#### [Task description]
Transcribe every entry precisely, omitting nothing.

#### [Data records]
Machine-learning estimates, not calculations

Task: estimate the surrogate HSE06 result for one S atom in place of a host Se atom next to one Ti atom in place of a host W atom in bulk 2H-WSe2 (remark: shallow levels aren't counted).
Answer: transition level above valence band (0/-1) 0.19 eV

Task: estimate the ML-HSE06 result for interstitial Al diffusion in Si (space group Fd-3m) (diamond-cubic, charge +3).
Answer: migration barrier 1.02 eV

Q: What does ML-predicted HSE06 give for the F_O-In_Al pair in α-Al2O3 (space group R-3c) (remark: shallow levels aren't counted)?
A: The -1/-3 level relative to the VBM is 7.68 eV.

Task: estimate the ML-predicted HSE06 result for the +1 state of N_Te bound to a nearest-neighbour Te vacancy in zinc-blende CdTe.
Answer: hopping barrier for long-range diffusion 1.55 eV

Task: estimate the ML-estimated HSE06 result for the Mg_Zn-C_i complex in zinc-blende ZnSe (remark: shallow levels aren't counted).
Answer: +2/+1 level below the conduction band minimum 1.91 eV

Q: What does estimated HSE06 give for a complex of one F atom in an interstitial position and a single O interstitial at nearest-neighbour separation in monoclinic ZrO2 (space group P21/c) (remark: shallow levels aren't counted)?
A: The E(-1/-3) − E_VBM is 2.6 eV.

Q: What does ML-predicted HSE06 give for the Y_Ga substitutional defect immediately neighbouring a single Ca atom replacing Ga in β-Ga2O3 (space group C2/m) (remark: shallow levels aren't counted)?
A: The ε(0/-1) above the valence band maximum is 0.85 eV.

Q: What does estimated HSE06 give for a nearest-neighbor pair of a Li atom at an interstitial site and Ta on the Sn site in rutile SnO2?
A: The energy lowering upon pairing, Ta_Sn(+1) + Li_i(+1) → Ta_Sn–Li_i(+2) is -0.31 eV.

Q: What does estimated HSE06 give for Na on Mg's site next to interstitial F in rock-salt MgO?
A: The fixed-charge binding energy (q = -1) is 0.54 eV.

Task: estimate the ML-estimated HSE06 result for a complex of substitutional In on the Mo sublattice and Se on the S site in bulk 2H-MoS2.
Answer: binding energy associated with In_Mo(-2) + Se_S(0) → In_Mo–Se_S(-2) -0.04 eV

Q: What does surrogate HSE06 give for Ru on interstitial sites carrying total charge +4 in GaN (wurtzite)?
A: The long-range migration barrier is 2.27 eV.

Q: What does estimated HSE06 give for the nearest-neighbour configuration of a single Sr atom replacing Hf and one O atom in an interstitial position in Hf0.5Zr0.5O2 in hafnia's polar orthorhombic form, with Hf and Zr in alternate (001) planes?
A: The binding energy (positive if they attract) (Sr_Hf(-2) + O_i(-2) → Sr_Hf–O_i(-4)) is 0.18 eV.

Task: estimate the ML-estimated HSE06 result for the nearest-neighbour configuration of Sn substituting for Si and Be at an interstitial site in zinc-blende SiGe (space group F-43m) (an ordered alloy).
Answer: fixed-charge binding energy for Sn_Si(0) + Be_i(0) → Sn_Si–Be_i(0) 0.19 eV

Q: What does ML-estimated HSE06 give for a single Cl atom replacing O and N substituting for O on neighbouring sites in zircon (ZrSiO4)?
A: The binding energy of the neutral pair is 3.98 eV.

Task: estimate the ML-predicted r2SCAN result for Ti atom at an interstitial site in charge state +3 in ZnTe (space group F-43m) (zinc-blende).
Answer: migration barrier 1.38 eV

Task: estimate the ML-HSE06 result for a complex of substitutional C on the La site and one Cl atom in an interstitial position at nearest-neighbour separation in hexagonal La2O3.
Answer: binding energy in the neutral charge state 3.77 eV

Q: What does estimated HSE06 give for In on Ga's site next to Zn on Ga's site in InGaZnO4 (space group P2/m) (an ordered alloy)?
A: The energy gain upon In_Ga(+1) + Zn_Ga(0) → In_Ga–Zn_Ga(+1) is 0.18 eV.

Task: estimate the estimated HSE06 result for the 1NN complex of an extra Co atom between lattice sites with the Ni interstitial in beta-SiC (remark: shallow levels aren't counted).
Answer: transition level above valence band (+2/+1) 0.61 eV

Task: estimate the estimated HSE06 result for interstitial H next to interstitial Li in tungstenite (WS2) (space group P63/mmc).
Answer: binding energy (positive if they attract) (H_i(-1) + Li_i(+1) → H_i–Li_i(0)) 1.11 eV

Q: What does ML-predicted HSE06 give for a complex of a V_Hf vacancy and a V_Hf vacancy in polar orthorhombic HfO2?
A: The binding energy (positive if they attract) (between neutral defects) is 1.51 eV.

Task: estimate the estimated HSE06 result for C on N's site next to interstitial Li in β-Si3N4 (remark: shallow levels aren't counted).
Answer: location of ε(0/-2) above the valence band edge 5.36 eV

Q: What does ML-HSE06 give for a nearest-neighbor pair of interstitial Co and interstitial As in cubic GaAs (remark: shallow levels aren't counted)?
A: The (+2/+1) level measured from the valence band maximum is 0.32 eV.

Q: What does ML-predicted HSE06 give for the Ca_In-N_O pair in cubic In2O3?
A: The binding energy (positive if they attract) (between neutral defects) is 1.44 eV.

Task: estimate the estimated HSE06 result for the first-neighbour pair formed by substitutional Mg on the Zn site and substitutional Mg on the Zn site in B4 ZnO.
Answer: binding energy in the neutral charge state -0.01 eV

Task: estimate the ML-r2SCAN result for diffusing Ge interstitials in the 0 charge state in zinc-blende AlAs.
Answer: kinetic barrier to long-range diffusion 0.87 eV

Task: estimate the ML-r2SCAN result for Re substituting Sc and migrating via a Sc vacancy in charge state -2 in bixbyite Sc2O3.
Answer: migration barrier 3.17 eV

Q: What does ML-estimated HSE06 give for a complex of an interstitial Co atom and the Mo-on-Zn substitution at nearest-neighbour separation in zinc-blende ZnS?
A: The energy gain upon Mo_Zn(+1) + Co_i(+1) → Mo_Zn–Co_i(+2) is -0.23 eV.

Task: estimate the ML-predicted HSE06 result for tellurium in place of one germanium atom next to an extra, interstitial lithium atom in alpha-Ge.
Answer: binding energy with the Fermi level at the conduction band's bottom 0.06 eV

Q: What does estimated HSE06 give for the Ta_Ga substitutional defect directly beside a single Be interstitial in zinc-blende GaSb?
A: The binding energy (positive if they attract) (Ta_Ga(0) + Be_i(+2) → Ta_Ga–Be_i(+2)) is 0.22 eV.

Q: What does ML-estimated HSE06 give for the Cd_Y-V_Y pair in the -4 charge state in Y2O3 (space group Ia-3) (bixbyite)?
A: The rate-limiting migration barrier is 2.38 eV.

Q: What does surrogate HSE06 give for As on N's site next to Mn on Al's site in wurtzite AlN (space group P63mc)?
A: The energy released by the reaction As_N(0) + Mn_Al(-1) → As_N–Mn_Al(-1) is 0.32 eV.

Q: What does surrogate HSE06 give for the W_Ga substitutional defect with an extra Mn atom between lattice sites as its nearest neighbour in zinc-blende GaP?
A: The binding energy with the Fermi level at the valence band's top is -1 eV.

#### [Output for this exercise]
Machine-learning estimates, not calculations

Task: estimate the surrogate HSE06 result for one S atom in place of a host Se atom next to one Ti atom in place of a host W atom in bulk 2H-WSe2 (remark: shallow levels aren't counted).
Answer: transition level above valence band (0/-1) 0.19 eV

Task: estimate the ML-HSE06 result for interstitial Al diffusion in Si (space group Fd-3m) (diamond-cubic, charge +3).
Answer: migration barrier 1.02 eV

Q: What does ML-predicted HSE06 give for the F_O-In_Al pair in α-Al2O3 (space group R-3c) (remark: shallow levels aren't counted)?
A: The -1/-3 level relative to the VBM is 7.68 eV.

Task: estimate the ML-predicted HSE06 result for the +1 state of N_Te bound to a nearest-neighbour Te vacancy in zinc-blende CdTe.
Answer: hopping barrier for long-range diffusion 1.55 eV

Task: estimate the ML-estimated HSE06 result for the Mg_Zn-C_i complex in zinc-blende ZnSe (remark: shallow levels aren't counted).
Answer: +2/+1 level below the conduction band minimum 1.91 eV

Q: What does estimated HSE06 give for a complex of one F atom in an interstitial position and a single O interstitial at nearest-neighbour separation in monoclinic ZrO2 (space group P21/c) (remark: shallow levels aren't counted)?
A: The E(-1/-3) − E_VBM is 2.6 eV.

Q: What does ML-predicted HSE06 give for the Y_Ga substitutional defect immediately neighbouring a single Ca atom replacing Ga in β-Ga2O3 (space group C2/m) (remark: shallow levels aren't counted)?
A: The ε(0/-1) above the valence band maximum is 0.85 eV.

Q: What does estimated HSE06 give for a nearest-neighbor pair of a Li atom at an interstitial site and Ta on the Sn site in rutile SnO2?
A: The energy lowering upon pairing, Ta_Sn(+1) + Li_i(+1) → Ta_Sn–Li_i(+2) is -0.31 eV.

Q: What does estimated HSE06 give for Na on Mg's site next to interstitial F in rock-salt MgO?
A: The fixed-charge binding energy (q = -1) is 0.54 eV.

Task: estimate the ML-estimated HSE06 result for a complex of substitutional In on the Mo sublattice and Se on the S site in bulk 2H-MoS2.
Answer: binding energy associated with In_Mo(-2) + Se_S(0) → In_Mo–Se_S(-2) -0.04 eV

Q: What does surrogate HSE06 give for Ru on interstitial sites carrying total charge +4 in GaN (wurtzite)?
A: The long-range migration barrier is 2.27 eV.

Q: What does estimated HSE06 give for the nearest-neighbour configuration of a single Sr atom replacing Hf and one O atom in an interstitial position in Hf0.5Zr0.5O2 in hafnia's polar orthorhombic form, with Hf and Zr in alternate (001) planes?
A: The binding energy (positive if they attract) (Sr_Hf(-2) + O_i(-2) → Sr_Hf–O_i(-4)) is 0.18 eV.

Task: estimate the ML-estimated HSE06 result for the nearest-neighbour configuration of Sn substituting for Si and Be at an interstitial site in zinc-blende SiGe (space group F-43m) (an ordered alloy).
Answer: fixed-charge binding energy for Sn_Si(0) + Be_i(0) → Sn_Si–Be_i(0) 0.19 eV

Q: What does ML-estimated HSE06 give for a single Cl atom replacing O and N substituting for O on neighbouring sites in zircon (ZrSiO4)?
A: The binding energy of the neutral pair is 3.98 eV.

Task: estimate the ML-predicted r2SCAN result for Ti atom at an interstitial site in charge state +3 in ZnTe (space group F-43m) (zinc-blende).
Answer: migration barrier 1.38 eV

Task: estimate the ML-HSE06 result for a complex of substitutional C on the La site and one Cl atom in an interstitial position at nearest-neighbour separation in hexagonal La2O3.
Answer: binding energy in the neutral charge state 3.77 eV

Q: What does estimated HSE06 give for In on Ga's site next to Zn on Ga's site in InGaZnO4 (space group P2/m) (an ordered alloy)?
A: The energy gain upon In_Ga(+1) + Zn_Ga(0) → In_Ga–Zn_Ga(+1) is 0.18 eV.

Task: estimate the estimated HSE06 result for the 1NN complex of an extra Co atom between lattice sites with the Ni interstitial in beta-SiC (remark: shallow levels aren't counted).
Answer: transition level above valence band (+2/+1) 0.61 eV

Task: estimate the estimated HSE06 result for interstitial H next to interstitial Li in tungstenite (WS2) (space group P63/mmc).
Answer: binding energy (positive if they attract) (H_i(-1) + Li_i(+1) → H_i–Li_i(0)) 1.11 eV

Q: What does ML-predicted HSE06 give for a complex of a V_Hf vacancy and a V_Hf vacancy in polar orthorhombic HfO2?
A: The binding energy (positive if they attract) (between neutral defects) is 1.51 eV.

Task: estimate the estimated HSE06 result for C on N's site next to interstitial Li in β-Si3N4 (remark: shallow levels aren't counted).
Answer: location of ε(0/-2) above the valence band edge 5.36 eV

Q: What does ML-HSE06 give for a nearest-neighbor pair of interstitial Co and interstitial As in cubic GaAs (remark: shallow levels aren't counted)?
A: The (+2/+1) level measured from the valence band maximum is 0.32 eV.

Q: What does ML-predicted HSE06 give for the Ca_In-N_O pair in cubic In2O3?
A: The binding energy (positive if they attract) (between neutral defects) is 1.44 eV.

Task: estimate the estimated HSE06 result for the first-neighbour pair formed by substitutional Mg on the Zn site and substitutional Mg on the Zn site in B4 ZnO.
Answer: binding energy in the neutral charge state -0.01 eV

Task: estimate the ML-r2SCAN result for diffusing Ge interstitials in the 0 charge state in zinc-blende AlAs.
Answer: kinetic barrier to long-range diffusion 0.87 eV

Task: estimate the ML-r2SCAN result for Re substituting Sc and migrating via a Sc vacancy in charge state -2 in bixbyite Sc2O3.
Answer: migration barrier 3.17 eV

Q: What does ML-estimated HSE06 give for a complex of an interstitial Co atom and the Mo-on-Zn substitution at nearest-neighbour separation in zinc-blende ZnS?
A: The energy gain upon Mo_Zn(+1) + Co_i(+1) → Mo_Zn–Co_i(+2) is -0.23 eV.

Task: estimate the ML-predicted HSE06 result for tellurium in place of one germanium atom next to an extra, interstitial lithium atom in alpha-Ge.
Answer: binding energy with the Fermi level at the conduction band's bottom 0.06 eV

Q: What does estimated HSE06 give for the Ta_Ga substitutional defect directly beside a single Be interstitial in zinc-blende GaSb?
A: The binding energy (positive if they attract) (Ta_Ga(0) + Be_i(+2) → Ta_Ga–Be_i(+2)) is 0.22 eV.

Q: What does ML-estimated HSE06 give for the Cd_Y-V_Y pair in the -4 charge state in Y2O3 (space group Ia-3) (bixbyite)?
A: The rate-limiting migration barrier is 2.38 eV.

Q: What does surrogate HSE06 give for As on N's site next to Mn on Al's site in wurtzite AlN (space group P63mc)?
A: The energy released by the reaction As_N(0) + Mn_Al(-1) → As_N–Mn_Al(-1) is 0.32 eV.

Q: What does surrogate HSE06 give for the W_Ga substitutional defect with an extra Mn atom between lattice sites as its nearest neighbour in zinc-blende GaP?
A: The binding energy with the Fermi level at the valence band's top is -1 eV.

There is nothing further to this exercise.